• [How to complete this task]:
Reproduce the following records exactly from the line containing "- orthorhombic gold(III)" onward, ending with the last line and including it.

═══

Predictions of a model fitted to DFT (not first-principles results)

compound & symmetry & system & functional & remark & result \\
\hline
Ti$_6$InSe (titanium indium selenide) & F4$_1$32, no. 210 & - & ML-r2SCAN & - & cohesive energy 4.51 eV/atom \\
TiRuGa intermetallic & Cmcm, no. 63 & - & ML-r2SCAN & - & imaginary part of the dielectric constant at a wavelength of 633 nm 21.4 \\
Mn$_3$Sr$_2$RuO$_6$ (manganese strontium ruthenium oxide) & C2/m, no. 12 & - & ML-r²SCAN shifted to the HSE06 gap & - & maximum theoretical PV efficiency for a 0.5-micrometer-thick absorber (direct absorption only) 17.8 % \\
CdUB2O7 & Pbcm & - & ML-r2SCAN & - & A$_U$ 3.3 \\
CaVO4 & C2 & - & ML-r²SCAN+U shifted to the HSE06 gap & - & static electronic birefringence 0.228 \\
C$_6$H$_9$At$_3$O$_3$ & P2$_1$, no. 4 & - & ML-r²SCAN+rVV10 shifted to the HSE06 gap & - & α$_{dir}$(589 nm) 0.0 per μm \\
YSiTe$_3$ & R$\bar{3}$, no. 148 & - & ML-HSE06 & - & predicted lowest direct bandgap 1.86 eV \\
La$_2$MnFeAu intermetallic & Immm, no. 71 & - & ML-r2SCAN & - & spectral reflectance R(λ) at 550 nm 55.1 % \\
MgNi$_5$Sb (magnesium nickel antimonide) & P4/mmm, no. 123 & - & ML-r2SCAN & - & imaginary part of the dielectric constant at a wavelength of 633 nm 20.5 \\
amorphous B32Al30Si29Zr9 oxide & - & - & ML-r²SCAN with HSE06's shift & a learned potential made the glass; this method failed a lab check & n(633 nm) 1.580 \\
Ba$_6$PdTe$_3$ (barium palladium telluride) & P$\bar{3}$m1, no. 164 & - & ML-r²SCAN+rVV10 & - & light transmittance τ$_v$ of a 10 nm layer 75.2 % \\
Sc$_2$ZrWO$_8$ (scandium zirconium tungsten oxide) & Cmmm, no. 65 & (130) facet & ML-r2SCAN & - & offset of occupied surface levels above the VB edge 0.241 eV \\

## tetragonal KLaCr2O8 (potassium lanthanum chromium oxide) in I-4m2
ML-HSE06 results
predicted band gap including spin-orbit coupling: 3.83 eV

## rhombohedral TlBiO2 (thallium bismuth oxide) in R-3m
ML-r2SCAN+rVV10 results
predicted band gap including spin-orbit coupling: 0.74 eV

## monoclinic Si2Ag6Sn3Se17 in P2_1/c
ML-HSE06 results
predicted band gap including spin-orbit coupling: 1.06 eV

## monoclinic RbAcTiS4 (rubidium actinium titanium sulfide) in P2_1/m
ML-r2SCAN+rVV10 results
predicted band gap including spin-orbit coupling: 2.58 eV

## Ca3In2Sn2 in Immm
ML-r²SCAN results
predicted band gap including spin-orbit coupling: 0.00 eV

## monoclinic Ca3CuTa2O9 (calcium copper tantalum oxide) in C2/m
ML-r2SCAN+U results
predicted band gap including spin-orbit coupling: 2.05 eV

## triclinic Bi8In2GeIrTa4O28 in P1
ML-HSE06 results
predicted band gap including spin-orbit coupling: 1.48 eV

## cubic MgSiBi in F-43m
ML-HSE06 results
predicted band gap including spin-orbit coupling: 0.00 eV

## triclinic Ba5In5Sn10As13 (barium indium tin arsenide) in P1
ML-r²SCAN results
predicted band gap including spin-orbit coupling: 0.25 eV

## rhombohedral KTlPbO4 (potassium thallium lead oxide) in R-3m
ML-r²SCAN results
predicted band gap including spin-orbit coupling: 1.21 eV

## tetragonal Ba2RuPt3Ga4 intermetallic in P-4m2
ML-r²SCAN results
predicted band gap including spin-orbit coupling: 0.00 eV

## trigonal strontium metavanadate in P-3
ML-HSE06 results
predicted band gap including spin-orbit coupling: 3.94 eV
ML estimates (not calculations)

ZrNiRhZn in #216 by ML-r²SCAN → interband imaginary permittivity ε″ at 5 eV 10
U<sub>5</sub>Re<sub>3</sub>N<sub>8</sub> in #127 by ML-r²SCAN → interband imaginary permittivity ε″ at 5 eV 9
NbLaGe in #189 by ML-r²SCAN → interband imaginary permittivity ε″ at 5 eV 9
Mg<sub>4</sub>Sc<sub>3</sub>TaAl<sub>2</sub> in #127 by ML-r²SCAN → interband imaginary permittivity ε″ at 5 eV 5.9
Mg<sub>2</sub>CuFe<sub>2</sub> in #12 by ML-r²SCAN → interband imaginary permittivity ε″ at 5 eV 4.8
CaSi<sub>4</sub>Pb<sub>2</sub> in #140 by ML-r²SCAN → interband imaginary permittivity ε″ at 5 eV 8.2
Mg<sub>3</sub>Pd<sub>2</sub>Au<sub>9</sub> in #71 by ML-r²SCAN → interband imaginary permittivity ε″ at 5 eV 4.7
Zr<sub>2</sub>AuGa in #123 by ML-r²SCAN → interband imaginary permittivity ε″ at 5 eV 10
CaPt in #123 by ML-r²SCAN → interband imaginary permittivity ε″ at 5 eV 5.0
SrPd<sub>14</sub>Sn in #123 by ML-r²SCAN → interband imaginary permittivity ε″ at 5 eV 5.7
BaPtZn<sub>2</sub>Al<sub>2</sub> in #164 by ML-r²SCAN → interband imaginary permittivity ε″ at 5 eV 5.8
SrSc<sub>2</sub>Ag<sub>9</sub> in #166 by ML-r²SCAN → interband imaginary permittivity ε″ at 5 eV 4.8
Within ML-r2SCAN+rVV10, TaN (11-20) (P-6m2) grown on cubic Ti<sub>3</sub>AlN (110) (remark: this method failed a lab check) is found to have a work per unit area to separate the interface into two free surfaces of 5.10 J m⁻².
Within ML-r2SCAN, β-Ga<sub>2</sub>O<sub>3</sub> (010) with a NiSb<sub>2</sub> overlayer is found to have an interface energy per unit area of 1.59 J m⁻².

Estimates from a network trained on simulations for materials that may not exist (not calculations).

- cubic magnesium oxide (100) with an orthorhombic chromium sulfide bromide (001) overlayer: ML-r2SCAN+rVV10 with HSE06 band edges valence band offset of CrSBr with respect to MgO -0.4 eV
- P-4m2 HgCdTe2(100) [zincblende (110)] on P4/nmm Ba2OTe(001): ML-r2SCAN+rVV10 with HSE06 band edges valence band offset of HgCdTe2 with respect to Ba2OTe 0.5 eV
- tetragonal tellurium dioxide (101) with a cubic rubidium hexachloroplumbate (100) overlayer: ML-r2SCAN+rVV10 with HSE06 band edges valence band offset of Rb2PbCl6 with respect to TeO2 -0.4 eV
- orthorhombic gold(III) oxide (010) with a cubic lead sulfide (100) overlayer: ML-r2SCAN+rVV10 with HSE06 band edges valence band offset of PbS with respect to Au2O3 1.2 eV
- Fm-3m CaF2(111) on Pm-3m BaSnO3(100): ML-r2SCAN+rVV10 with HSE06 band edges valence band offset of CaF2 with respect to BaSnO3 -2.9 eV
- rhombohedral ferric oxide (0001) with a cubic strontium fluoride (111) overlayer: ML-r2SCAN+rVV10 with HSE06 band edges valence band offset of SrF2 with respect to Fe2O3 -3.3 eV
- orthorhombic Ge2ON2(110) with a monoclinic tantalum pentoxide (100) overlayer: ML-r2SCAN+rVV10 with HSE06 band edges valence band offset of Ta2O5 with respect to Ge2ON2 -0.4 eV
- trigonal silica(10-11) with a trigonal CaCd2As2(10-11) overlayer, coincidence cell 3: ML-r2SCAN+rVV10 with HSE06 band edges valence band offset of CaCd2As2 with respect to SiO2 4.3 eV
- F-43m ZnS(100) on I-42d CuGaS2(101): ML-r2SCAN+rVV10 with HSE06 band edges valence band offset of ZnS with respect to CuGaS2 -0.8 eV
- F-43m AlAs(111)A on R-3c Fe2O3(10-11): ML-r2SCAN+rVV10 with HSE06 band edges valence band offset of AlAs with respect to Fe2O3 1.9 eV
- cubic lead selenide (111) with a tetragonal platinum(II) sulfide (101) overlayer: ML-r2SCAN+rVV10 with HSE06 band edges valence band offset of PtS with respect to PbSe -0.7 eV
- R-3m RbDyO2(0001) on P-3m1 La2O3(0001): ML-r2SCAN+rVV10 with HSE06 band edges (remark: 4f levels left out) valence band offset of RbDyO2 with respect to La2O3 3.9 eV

═══

• [Answer space]:
- orthorhombic gold(III) oxide (010) with a cubic lead sulfide (100) overlayer: ML-r2SCAN+rVV10 with HSE06 band edges valence band offset of PbS with respect to Au2O3 1.2 eV
- Fm-3m CaF2(111) on Pm-3m BaSnO3(100): ML-r2SCAN+rVV10 with HSE06 band edges valence band offset of CaF2 with respect to BaSnO3 -2.9 eV
- rhombohedral ferric oxide (0001) with a cubic strontium fluoride (111) overlayer: ML-r2SCAN+rVV10 with HSE06 band edges valence band offset of SrF2 with respect to Fe2O3 -3.3 eV
- orthorhombic Ge2ON2(110) with a monoclinic tantalum pentoxide (100) overlayer: ML-r2SCAN+rVV10 with HSE06 band edges valence band offset of Ta2O5 with respect to Ge2ON2 -0.4 eV
- trigonal silica(10-11) with a trigonal CaCd2As2(10-11) overlayer, coincidence cell 3: ML-r2SCAN+rVV10 with HSE06 band edges valence band offset of CaCd2As2 with respect to SiO2 4.3 eV
- F-43m ZnS(100) on I-42d CuGaS2(101): ML-r2SCAN+rVV10 with HSE06 band edges valence band offset of ZnS with respect to CuGaS2 -0.8 eV
- F-43m AlAs(111)A on R-3c Fe2O3(10-11): ML-r2SCAN+rVV10 with HSE06 band edges valence band offset of AlAs with respect to Fe2O3 1.9 eV
- cubic lead selenide (111) with a tetragonal platinum(II) sulfide (101) overlayer: ML-r2SCAN+rVV10 with HSE06 band edges valence band offset of PtS with respect to PbSe -0.7 eV
- R-3m RbDyO2(0001) on P-3m1 La2O3(0001): ML-r2SCAN+rVV10 with HSE06 band edges (remark: 4f levels left out) valence band offset of RbDyO2 with respect to La2O3 3.9 eV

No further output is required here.